• _WHAT IS EXPECTED_:
From the entries that follow, reproduce exactly and only the lines from the line with "BaAcMgF₇ (P2₁/c)" to the line with "KErO₂ (R3̄m), C-on-O", endpoints included.

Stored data
* * *
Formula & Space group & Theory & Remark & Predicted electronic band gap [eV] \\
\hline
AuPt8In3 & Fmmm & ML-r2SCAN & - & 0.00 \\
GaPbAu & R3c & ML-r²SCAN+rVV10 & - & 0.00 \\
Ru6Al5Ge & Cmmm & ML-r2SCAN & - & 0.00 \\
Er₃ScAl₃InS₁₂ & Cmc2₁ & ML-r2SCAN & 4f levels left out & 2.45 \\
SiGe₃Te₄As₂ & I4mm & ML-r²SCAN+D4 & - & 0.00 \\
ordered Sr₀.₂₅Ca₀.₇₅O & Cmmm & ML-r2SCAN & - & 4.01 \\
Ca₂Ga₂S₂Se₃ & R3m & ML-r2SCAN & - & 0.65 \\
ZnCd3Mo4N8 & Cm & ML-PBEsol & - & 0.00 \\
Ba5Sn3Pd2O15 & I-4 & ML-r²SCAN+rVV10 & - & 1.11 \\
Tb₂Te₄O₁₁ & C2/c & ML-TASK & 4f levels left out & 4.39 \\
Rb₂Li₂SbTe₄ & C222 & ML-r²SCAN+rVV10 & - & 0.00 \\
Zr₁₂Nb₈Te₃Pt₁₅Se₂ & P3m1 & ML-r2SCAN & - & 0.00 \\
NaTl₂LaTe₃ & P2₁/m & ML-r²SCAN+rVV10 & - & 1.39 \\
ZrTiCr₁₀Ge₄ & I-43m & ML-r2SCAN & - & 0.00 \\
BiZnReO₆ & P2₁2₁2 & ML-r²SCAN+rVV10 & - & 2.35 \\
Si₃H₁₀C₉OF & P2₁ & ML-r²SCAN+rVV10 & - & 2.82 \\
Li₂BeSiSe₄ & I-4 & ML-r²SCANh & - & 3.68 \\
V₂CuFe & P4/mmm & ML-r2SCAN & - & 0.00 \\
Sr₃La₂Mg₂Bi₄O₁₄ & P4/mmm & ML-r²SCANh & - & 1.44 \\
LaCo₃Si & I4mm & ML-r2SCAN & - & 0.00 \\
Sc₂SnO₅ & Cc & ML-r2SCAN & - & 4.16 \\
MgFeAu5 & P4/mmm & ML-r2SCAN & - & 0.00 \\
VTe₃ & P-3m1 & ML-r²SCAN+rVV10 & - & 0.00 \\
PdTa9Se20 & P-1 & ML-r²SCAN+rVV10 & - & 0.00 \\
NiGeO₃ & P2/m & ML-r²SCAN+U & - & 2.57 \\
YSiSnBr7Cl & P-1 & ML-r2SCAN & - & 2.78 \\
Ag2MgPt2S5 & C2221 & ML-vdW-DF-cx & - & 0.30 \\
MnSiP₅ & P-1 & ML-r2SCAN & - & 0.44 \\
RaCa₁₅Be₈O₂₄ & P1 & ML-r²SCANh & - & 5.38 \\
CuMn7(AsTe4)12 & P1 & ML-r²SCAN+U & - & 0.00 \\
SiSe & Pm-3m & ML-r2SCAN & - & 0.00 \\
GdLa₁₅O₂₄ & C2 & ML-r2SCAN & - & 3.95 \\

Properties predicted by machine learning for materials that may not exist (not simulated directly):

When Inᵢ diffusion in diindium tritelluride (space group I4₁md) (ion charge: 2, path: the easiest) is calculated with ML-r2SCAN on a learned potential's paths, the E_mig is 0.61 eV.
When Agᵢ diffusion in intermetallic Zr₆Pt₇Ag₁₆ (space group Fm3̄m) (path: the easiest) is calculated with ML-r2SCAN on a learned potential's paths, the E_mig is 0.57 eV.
* * *
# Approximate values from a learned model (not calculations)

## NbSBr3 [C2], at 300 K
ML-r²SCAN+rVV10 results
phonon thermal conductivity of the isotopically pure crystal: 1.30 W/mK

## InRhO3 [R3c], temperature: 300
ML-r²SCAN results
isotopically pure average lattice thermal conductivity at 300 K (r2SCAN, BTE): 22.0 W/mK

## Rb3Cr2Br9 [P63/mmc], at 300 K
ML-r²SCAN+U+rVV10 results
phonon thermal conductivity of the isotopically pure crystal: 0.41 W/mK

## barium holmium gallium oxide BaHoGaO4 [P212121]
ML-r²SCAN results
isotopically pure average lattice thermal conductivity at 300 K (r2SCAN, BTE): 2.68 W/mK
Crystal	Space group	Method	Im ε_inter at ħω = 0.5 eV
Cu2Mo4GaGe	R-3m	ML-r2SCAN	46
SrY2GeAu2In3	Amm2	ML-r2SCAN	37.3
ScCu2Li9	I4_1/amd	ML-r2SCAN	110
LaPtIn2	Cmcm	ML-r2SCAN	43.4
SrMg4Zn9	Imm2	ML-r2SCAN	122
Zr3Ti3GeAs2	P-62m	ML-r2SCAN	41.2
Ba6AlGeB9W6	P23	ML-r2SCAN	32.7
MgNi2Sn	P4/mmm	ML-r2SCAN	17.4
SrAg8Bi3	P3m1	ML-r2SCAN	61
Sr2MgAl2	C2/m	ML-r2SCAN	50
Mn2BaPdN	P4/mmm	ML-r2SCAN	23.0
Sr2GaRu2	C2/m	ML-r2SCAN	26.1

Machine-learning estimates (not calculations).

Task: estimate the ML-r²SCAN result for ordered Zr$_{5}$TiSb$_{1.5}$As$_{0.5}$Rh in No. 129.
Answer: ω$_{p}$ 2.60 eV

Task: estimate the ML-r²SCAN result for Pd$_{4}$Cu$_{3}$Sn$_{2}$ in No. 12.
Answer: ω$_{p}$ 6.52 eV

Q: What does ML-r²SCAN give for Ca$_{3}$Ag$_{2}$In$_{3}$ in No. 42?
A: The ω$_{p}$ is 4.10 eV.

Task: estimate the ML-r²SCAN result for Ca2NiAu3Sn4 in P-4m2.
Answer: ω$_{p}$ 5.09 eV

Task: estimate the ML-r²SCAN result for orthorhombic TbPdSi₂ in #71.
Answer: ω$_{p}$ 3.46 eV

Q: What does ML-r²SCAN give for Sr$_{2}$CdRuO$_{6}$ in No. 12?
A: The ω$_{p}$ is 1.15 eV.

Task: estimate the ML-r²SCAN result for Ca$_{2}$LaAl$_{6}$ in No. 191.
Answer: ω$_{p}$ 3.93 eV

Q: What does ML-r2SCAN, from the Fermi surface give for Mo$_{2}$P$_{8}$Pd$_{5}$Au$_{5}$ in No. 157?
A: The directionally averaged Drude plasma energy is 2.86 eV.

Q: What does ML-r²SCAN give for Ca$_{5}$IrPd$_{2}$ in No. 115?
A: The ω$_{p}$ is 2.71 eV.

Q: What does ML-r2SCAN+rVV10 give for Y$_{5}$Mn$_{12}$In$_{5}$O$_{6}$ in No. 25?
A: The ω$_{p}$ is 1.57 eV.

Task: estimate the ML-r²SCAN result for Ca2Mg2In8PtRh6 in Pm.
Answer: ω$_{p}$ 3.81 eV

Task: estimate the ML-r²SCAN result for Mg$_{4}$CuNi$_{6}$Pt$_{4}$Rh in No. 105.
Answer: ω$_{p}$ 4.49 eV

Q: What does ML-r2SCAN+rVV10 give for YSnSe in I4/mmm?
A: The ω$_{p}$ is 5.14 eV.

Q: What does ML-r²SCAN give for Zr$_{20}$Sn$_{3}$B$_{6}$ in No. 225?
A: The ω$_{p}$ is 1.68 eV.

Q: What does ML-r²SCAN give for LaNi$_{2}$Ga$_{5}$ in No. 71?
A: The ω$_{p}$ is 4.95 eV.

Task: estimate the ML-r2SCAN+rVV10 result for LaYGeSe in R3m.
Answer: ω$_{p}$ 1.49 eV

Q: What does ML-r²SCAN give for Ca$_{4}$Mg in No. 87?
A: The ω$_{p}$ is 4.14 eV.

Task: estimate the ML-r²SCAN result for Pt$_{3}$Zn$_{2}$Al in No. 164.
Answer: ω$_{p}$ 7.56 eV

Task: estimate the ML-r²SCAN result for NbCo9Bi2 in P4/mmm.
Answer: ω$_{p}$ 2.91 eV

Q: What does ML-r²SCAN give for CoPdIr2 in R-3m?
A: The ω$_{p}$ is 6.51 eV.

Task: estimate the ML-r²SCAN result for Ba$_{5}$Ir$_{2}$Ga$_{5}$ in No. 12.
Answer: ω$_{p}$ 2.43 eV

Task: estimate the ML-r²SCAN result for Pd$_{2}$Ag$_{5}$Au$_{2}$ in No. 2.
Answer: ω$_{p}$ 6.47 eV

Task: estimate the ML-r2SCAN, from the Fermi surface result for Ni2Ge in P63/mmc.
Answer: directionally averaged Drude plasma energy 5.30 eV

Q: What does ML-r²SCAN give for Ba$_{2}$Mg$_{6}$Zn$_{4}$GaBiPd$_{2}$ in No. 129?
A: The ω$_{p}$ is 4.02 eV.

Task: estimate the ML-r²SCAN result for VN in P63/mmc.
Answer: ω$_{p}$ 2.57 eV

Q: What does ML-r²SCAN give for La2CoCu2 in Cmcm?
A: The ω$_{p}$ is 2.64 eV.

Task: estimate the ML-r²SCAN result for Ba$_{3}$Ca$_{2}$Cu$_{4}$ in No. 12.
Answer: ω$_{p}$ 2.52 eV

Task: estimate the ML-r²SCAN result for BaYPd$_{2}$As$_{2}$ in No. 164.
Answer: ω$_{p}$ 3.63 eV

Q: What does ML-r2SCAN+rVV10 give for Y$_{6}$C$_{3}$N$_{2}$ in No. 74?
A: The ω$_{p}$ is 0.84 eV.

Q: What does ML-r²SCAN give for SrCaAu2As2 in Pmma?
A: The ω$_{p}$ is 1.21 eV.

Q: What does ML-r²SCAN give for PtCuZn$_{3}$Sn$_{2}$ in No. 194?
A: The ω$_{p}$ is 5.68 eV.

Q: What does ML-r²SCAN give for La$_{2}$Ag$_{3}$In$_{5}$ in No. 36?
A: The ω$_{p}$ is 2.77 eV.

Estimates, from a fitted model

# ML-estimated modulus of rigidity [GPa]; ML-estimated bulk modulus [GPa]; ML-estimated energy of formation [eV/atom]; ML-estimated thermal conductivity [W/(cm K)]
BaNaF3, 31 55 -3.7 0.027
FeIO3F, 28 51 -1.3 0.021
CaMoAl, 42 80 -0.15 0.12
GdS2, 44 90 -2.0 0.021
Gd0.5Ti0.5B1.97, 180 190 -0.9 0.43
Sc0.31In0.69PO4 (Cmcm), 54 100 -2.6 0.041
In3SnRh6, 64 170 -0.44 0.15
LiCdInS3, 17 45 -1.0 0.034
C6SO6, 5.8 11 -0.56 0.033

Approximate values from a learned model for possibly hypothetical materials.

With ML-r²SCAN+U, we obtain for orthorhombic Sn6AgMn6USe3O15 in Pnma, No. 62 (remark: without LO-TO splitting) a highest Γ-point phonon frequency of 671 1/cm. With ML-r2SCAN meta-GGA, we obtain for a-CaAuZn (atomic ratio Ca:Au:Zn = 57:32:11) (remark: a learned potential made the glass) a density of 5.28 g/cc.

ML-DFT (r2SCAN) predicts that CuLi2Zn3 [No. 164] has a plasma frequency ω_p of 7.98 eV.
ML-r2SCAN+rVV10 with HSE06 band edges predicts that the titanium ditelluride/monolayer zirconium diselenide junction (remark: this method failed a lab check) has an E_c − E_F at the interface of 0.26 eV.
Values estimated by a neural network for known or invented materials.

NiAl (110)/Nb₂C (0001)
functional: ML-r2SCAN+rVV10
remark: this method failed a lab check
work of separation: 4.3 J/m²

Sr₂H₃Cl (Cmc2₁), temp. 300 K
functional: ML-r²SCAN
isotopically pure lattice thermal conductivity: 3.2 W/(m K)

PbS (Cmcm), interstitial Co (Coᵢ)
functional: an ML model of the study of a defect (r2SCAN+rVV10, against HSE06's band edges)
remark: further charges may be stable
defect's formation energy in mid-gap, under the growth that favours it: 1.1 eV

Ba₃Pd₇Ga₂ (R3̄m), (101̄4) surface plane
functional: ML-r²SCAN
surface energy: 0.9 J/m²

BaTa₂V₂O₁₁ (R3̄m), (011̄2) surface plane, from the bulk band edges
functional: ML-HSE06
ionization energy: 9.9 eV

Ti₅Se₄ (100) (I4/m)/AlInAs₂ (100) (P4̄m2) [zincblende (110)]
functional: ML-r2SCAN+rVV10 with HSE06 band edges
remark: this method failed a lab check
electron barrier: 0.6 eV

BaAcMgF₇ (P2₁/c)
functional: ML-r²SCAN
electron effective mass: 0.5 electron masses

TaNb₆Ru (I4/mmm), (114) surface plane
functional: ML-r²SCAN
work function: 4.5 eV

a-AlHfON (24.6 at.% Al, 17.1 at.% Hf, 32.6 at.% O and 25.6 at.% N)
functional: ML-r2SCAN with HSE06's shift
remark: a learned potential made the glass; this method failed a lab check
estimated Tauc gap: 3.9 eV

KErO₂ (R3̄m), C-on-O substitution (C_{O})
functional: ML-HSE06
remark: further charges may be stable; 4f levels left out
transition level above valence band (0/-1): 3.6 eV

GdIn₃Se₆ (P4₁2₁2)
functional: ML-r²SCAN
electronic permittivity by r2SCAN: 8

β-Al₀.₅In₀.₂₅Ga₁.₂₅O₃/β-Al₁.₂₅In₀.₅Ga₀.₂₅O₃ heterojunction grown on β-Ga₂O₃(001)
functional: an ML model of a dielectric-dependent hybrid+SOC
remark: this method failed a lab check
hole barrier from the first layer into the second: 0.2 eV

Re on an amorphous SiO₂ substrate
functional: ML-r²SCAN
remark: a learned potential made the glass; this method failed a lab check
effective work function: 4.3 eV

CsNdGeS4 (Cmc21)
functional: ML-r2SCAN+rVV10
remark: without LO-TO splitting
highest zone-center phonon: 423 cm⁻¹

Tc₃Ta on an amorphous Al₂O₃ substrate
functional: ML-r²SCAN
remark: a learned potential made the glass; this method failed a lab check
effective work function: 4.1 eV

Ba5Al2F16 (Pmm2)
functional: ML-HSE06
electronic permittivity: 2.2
* * *
• _TASK SOLUTION_:
BaAcMgF₇ (P2₁/c)
functional: ML-r²SCAN
electron effective mass: 0.5 electron masses

TaNb₆Ru (I4/mmm), (114) surface plane
functional: ML-r²SCAN
work function: 4.5 eV

a-AlHfON (24.6 at.% Al, 17.1 at.% Hf, 32.6 at.% O and 25.6 at.% N)
functional: ML-r2SCAN with HSE06's shift
remark: a learned potential made the glass; this method failed a lab check
estimated Tauc gap: 3.9 eV

KErO₂ (R3̄m), C-on-O substitution (C_{O})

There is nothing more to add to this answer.